Transcribe word for word the lines below from the line with "DFT-PBEsol run on NbW2Al" through the line with "hybrid DFT (HSE06) run on Ta2Pd5Ir5", ends included.

Dataset entries:
-.-.-

Computed values

PET-OMat-S (machine-learned potential) run on Sn3Pb3SeSTe4 [Pm], SL with (m, n) = (1, 1) finished: formation energy from the elements = -0.4 eV per atom
MACE-MPA-0 (machine-learned potential) run on Zr2PtCo3Si2Ge2 [Pm], SL with (m, n) = (2, 2) finished: formation energy from the elements = -0.7 eV per atom
DFT-PBEsol run on NbW2Al [P4/mmm] finished: formation energy from the elements = 0.1 eV per atom
hybrid DFT (HSE06) run on Ta2Pd5Ir5 [P2/c], SL with (m, n) = (2, 2) finished: formation energy from the elements = -0.4 eV per atom
DFT-PBEsol run on AlB2 [P6/mmm] finished: formation energy from the elements = -0.1 eV per atom; vs observed: formation enthalpy -66.94 kJ/mol (298 K)
MACE-MPA-0+D3(BJ) (machine-learned potential) run on Hg3ZnSeSTe2 [P3m1], 3 + 3 superlattice finished: formation energy from the elements = -0.2 eV per atom
PET-OMat-S (machine-learned potential) run on YSiGe [P2/c], SL with (m, n) = (2, 2) finished: formation energy from the elements = -0.5 eV per atom
hybrid DFT (HSE06) run on Mo3Rh [Pm-3n] finished: formation energy from the elements = 0.0 eV per atom
BLYP run on ZrTiMn4 [F-43m] (remark: doubtful: it includes the strain energy of another functional's geometry) finished: formation energy from the elements = -0.2 eV per atom
LAK run on KZrO3 [C2/m] (remark: doubtful: it includes the strain energy of another functional's geometry) finished: formation energy from the elements = -2.8 eV per atom
DFT (r2SCAN) run on MgCu2SnS4 [P-42m] finished: formation energy from the elements = -0.7 eV per atom
DFT (r2SCAN) run on Sr3Pb3N2Bi2 [P-3m1], SL with (m, n) = (2, 2) finished: formation energy from the elements = -0.5 eV per atom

-.-.-

#### Answer to this problem
DFT-PBEsol run on NbW2Al [P4/mmm] finished: formation energy from the elements = 0.1 eV per atom
hybrid DFT (HSE06) run on Ta2Pd5Ir5 [P2/c], SL with (m, n) = (2, 2) finished: formation energy from the elements = -0.4 eV per atom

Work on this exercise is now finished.